Exercise aim:
Reproduce exactly the lines below, starting with the line that contains "Answer: density 5.048" and ending with the last line of the records, both included, and nothing else.

——

Computed values

Zr3Ga in No. 82 / DFT (r2SCAN) (remark: the magnetic order is undecided) / largest atomic moment: 0.17 μB / magnetisation: 0.08 T / size of the spin polarisation at Fermi level: 14 % / lead of parallel spins over the best other order: 2.2 meV per magnetic atom
beta1-trinickel silicide / DFT (PBE) / density: 7.87 g/cm³ / energy above competing phases: -20 meV/atom / cohesive energy: 5.16 eV/atom / states at Fermi level: 0.51 per eV per atom; vs experiment: density = 7.9 g/cm³ (cubic)
Sn3Se2Br2 in No. 12 / r²SCAN+rVV10 / formation energy: -0.6 eV per atom
Zr7ZnP8 in Fm-3m / DFT (r2SCAN) / redness a* less yellowness b*: -5
half-Heusler ZrPtSn, temperature: 300 / Boltzmann equation in PET-MAD (on a structure that the potential relaxed and DFT didn't) / free path beyond which half of the heat is carried at 300 K by the Boltzmann equation in a learned potential: 50.5 nm
AgTmGe2Se4 in No. 8 / r²SCAN+rVV10 / volume: 23 Å³ per atom
Heusler Ni2ZrIn in Fm-3m / DFT (r2SCAN) / phonon-limited resistivity at 300 K: 45 μΩ cm
Na8PdBi7Sb2 in No. 6, wavelength: 633, thickness: 10 / r²SCAN+rVV10, from the optical spectrum / plasma energy of the free electrons: 6.14 eV
MgGa3Ge in P4/nmm / DFT (r2SCAN) / width of the hyperbolic range of photon energy: 0.18 eV / chroma C*: 1 / lightness L*: 92 / redness a*: 0.00 / yellowness b*: -1 / least plasma energy over polarisations: 3.45 eV
Th3P4-type Th3As4 / PBEsol, quasi-harmonic to first order / mean linear thermal expansion at 300 K by PBEsol: 8.4 10⁻⁶/K / mean linear thermal expansion from 300 to 1000 K by PBEsol: 8.6 10⁻⁶/K / mean Grüneisen parameter at 300 K by PBEsol: 1.61 / thermal pressure coefficient at 300 K by PBEsol: 2.66 MPa/K
Ra2PdZrO6 in No. 225 / DFT (r2SCAN) / static dielectric constant: 28
Na4BN2(N3) in No. 10 / DFT (r2SCAN) (remark: without LO-TO splitting) / highest zone-center phonon: 2157 cm⁻¹
TlPSe2S in No. 71 / r²SCAN+rVV10 / magnetic moment: 0.0 μB per atom
Cs7S4I8 in No. 21, gap: own, wavelength: 589, thickness: 500 / r²SCAN+rVV10 with independent particles and r²SCAN+rVV10's gap, at long wavelengths / long-wave refractive index by independent particles: 1.98 / long-wave birefringence by independent particles: 0.285
β-zirconium diiodide / vdW-DF3-opt2 / magnetic moment: 0.0 μB per atom
CsTl3Te2 in P3m1 / r²SCAN+rVV10 / volume: 39 Å³ per atom
CaCu2Te2 in No. 164 / r²SCAN+rVV10 / magnetic moment: 0.0 μB per atom
D023 hafnium trialuminide / r²SCAN+rVV10 / density: 6.42 g/cm³ / energy above competing phases: -54 meV/atom / cohesive energy: 4.92 eV/atom / states at Fermi level: 0.26 per eV per atom; vs experiment: density = 6.31 g/cm³ (X-ray)
NbO(PO4) in P4/n / r²SCAN+rVV10 with independent particles and HSE06's gap, at 589 nm / birefringence at 589 nm, if that lies below the direct gap: 0.108 / refractive index at 589 nm, if that lies below the direct gap: 1.99
KMgHF2 in P4/mmm / hybrid DFT (HSE06) / computed band gap: 7.3 eV
OsP3 in No. 2 / DFT (r2SCAN) / magnetic moment: 0.0 μB per atom
Sc2Ir2CdSb2 in No. 115 / r²SCAN+rVV10 / volume: 19 Å³ per atom
Li3BaHg2 in No. 191, wavelength: 555, thickness: 10 / PBEsol, for the best-conducting or the mean polarisation / energy of the lowest plasmon for the best-conducting or the mean polarisation: 4.14 eV
CeGeO4 in I41/amd / r²SCAN+rVV10 / density: 5.69 g/cm³ / energy above competing phases: 63 meV/atom / cohesive energy: 6.07 eV/atom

Simulation summary

Q: What does PBEsol give for cubic perovskite BaTiO3 (at 3 GPa)?
A: The theoretical band gap is 1.80 eV.
Measurements on BaTiO3 (Pm-3m) at ambient pressure find a band gap of 3.41 eV (thermal gap from high-temperature equilibrium conductivity (above 600 C), conductivity minimum vs PO2).

Q: What does optB88-vdW give for hexagonal Ir11Ni (P-6m2) (-1.2% [1-100] uniaxial strain)?
A: The density of states within about 0.4 eV of the Fermi level is 1.300 states/eV per atom.

Q: What does SevenNet-0 (machine-learned potential) give for rhombohedral Sn2PbSi2 (R3m) (remark: without LO-TO splitting)?
A: The highest zone-center phonon frequency is 316 cm-1.

Q: What does PBE give for tetragonal Ti7Ag3Al4 (P4mm) (in the Ti7Cu3Al4 lattice)?
A: The density of states within about 0.4 eV of the Fermi level is 0.941 states/eV per atom.

Task: estimate the SevenNet-0 (machine-learned potential) result for orthorhombic CoPtCu2 (Pmmm) (remark: doubtful: it relaxed to a cell whose proportions differ from the given one's by over 8%).
Answer: shear modulus (Hill average) 51.16 GPa, Young's modulus (Hill average) 140.2 GPa, Poisson's ratio (Hill average) 0.370, longitudinal speed of sound in a polycrystal 4.511 km/s, transverse speed of sound in a polycrystal 2.047 km/s and elastic Debye temperature 292.5 K

Q: What does r2SCANh give for cubic Na2LiScF6 (Fm-3m)?
A: The theoretical band gap is 8.13 eV.

Q: What does PET-OMat-S (machine-learned potential) give for a two-dimensional (2D) nanosheet of NiO (isotropic in-plane strain of -2%) (remark: without LO-TO splitting)?
A: The highest zone-center phonon frequency is 591 cm-1.

Task: estimate the AM05 result for rhombohedral Ag3AsO3 (R3c) ((0001) plane strained biaxially by -2%).
Answer: mean electron effective mass 1.00 m_e

Q: What does r2SCAN give for orthorhombic Fe2PtNi (Pmmm) (remark: doubtful: it includes the strain energy of another functional's geometry)?
A: The formation energy is -0.20 eV/atom.

Q: What does PBE give for rhombohedral NaLiTa2O6 (R32) (+3% [1-100] uniaxial strain) (remark: doubtful)?
A: The mean electron effective mass is 0.55 m_e.

Q: What does PBEsol give for monoclinic In2NSb (Cm)?
A: The shortest distance from N to its first shell of neighbours is 2.150 Å and the longest distance from N to its first shell of neighbours is 2.265 Å.

Task: estimate the PBE result for monoclinic Mg4HfSiO8 (C2/m) (+1% [010] uniaxial strain).
Answer: lattice constant a 10.40 Å, lattice constant b 6.031 Å, lattice constant c 6.022 Å, density 4.655 g/cm³, mean distance to the nearest neighbour 1.915 Å and shortest distance from O to its first shell of neighbours 1.792 Å

Task: estimate the PBE result for diamond-cubic Ge.
Answer: density 5.048 g/cm³, mean distance to the nearest neighbour 2.494 Å, lattice constant a 5.760 Å and mean distance from the Ge site to its 4 nearest neighbours 2.494 Å
Experimentally, it has a density of 5.323 g/cm³ (cubic, 298 K) and a = 5.66 Å (298 K).

Task: estimate the LDA result for trigonal MgBe2As2 (P-3m1) (remark: without LO-TO splitting).
Answer: highest zone-center phonon frequency 489 cm-1

Task: estimate the PBEsol result for rhombohedral BiFeAl2O6 (R3) (remark: not the ground state).
Answer: hole mass (harmonic mean over directions) 1.720 m_e and largest spin moment on one atom 3.901 μB

Q: What does PBEsol give for stannite Cu2HgSnSe4 ([001]–[110] shear strain: +2.25%)?
A: The theoretical band gap is 0.00 eV.
As measured, unstrained Cu2HgSnSe4 (tetragonal, I-42m) has a band gap of 0.17 eV.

——

Task answer:
Answer: density 5.048 g/cm³, mean distance to the nearest neighbour 2.494 Å, lattice constant a 5.760 Å and mean distance from the Ge site to its 4 nearest neighbours 2.494 Å
Experimentally, it has a density of 5.323 g/cm³ (cubic, 298 K) and a = 5.66 Å (298 K).

Task: estimate the LDA result for trigonal MgBe2As2 (P-3m1) (remark: without LO-TO splitting).
Answer: highest zone-center phonon frequency 489 cm-1

Task: estimate the PBEsol result for rhombohedral BiFeAl2O6 (R3) (remark: not the ground state).
Answer: hole mass (harmonic mean over directions) 1.720 m_e and largest spin moment on one atom 3.901 μB

Q: What does PBEsol give for stannite Cu2HgSnSe4 ([001]–[110] shear strain: +2.25%)?
A: The theoretical band gap is 0.00 eV.
As measured, unstrained Cu2HgSnSe4 (tetragonal, I-42m) has a band gap of 0.17 eV.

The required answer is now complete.